### About this task:
Restate word for word the entries below, starting with the line with "Ba3Bi2 -1.07, 29, 43.9, 0.88, 1.12" and continuing through the line with "AsPd -0.40, 120, 16.76, 19.2, 3.34". Include both of those lines and no others.

----

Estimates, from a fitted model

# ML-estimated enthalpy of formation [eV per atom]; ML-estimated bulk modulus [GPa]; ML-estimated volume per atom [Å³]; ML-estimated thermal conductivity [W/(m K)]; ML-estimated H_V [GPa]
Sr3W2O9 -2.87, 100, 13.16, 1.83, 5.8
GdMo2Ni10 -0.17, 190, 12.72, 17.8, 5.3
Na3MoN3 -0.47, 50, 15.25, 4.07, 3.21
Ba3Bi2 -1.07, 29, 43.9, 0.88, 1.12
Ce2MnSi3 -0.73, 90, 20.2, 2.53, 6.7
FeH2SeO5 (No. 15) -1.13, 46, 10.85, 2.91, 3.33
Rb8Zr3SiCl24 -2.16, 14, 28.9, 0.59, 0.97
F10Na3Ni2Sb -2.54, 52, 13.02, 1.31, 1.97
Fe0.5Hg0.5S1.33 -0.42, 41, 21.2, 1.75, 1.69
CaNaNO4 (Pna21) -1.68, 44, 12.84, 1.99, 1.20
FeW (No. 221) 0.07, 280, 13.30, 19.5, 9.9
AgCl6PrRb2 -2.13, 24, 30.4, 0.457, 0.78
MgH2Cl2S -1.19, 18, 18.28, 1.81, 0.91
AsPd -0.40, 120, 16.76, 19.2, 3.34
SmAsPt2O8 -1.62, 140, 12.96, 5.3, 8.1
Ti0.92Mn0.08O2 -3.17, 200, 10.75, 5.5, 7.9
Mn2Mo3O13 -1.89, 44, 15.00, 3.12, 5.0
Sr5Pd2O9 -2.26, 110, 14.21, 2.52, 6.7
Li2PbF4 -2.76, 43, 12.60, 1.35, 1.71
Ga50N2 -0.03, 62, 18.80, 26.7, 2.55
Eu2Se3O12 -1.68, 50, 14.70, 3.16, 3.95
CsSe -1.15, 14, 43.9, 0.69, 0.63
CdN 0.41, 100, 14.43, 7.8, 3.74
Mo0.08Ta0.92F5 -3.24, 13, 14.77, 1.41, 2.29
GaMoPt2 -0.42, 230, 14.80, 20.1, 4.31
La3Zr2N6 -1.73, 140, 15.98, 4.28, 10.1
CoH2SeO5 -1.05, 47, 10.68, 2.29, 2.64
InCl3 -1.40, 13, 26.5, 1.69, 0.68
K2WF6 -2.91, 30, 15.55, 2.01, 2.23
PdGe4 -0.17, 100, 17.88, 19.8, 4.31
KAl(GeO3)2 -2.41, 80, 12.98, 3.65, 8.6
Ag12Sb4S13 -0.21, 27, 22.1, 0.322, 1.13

----

### Your response:
Ba3Bi2 -1.07, 29, 43.9, 0.88, 1.12
Ce2MnSi3 -0.73, 90, 20.2, 2.53, 6.7
FeH2SeO5 (No. 15) -1.13, 46, 10.85, 2.91, 3.33
Rb8Zr3SiCl24 -2.16, 14, 28.9, 0.59, 0.97
F10Na3Ni2Sb -2.54, 52, 13.02, 1.31, 1.97
Fe0.5Hg0.5S1.33 -0.42, 41, 21.2, 1.75, 1.69
CaNaNO4 (Pna21) -1.68, 44, 12.84, 1.99, 1.20
FeW (No. 221) 0.07, 280, 13.30, 19.5, 9.9
AgCl6PrRb2 -2.13, 24, 30.4, 0.457, 0.78
MgH2Cl2S -1.19, 18, 18.28, 1.81, 0.91
AsPd -0.40, 120, 16.76, 19.2, 3.34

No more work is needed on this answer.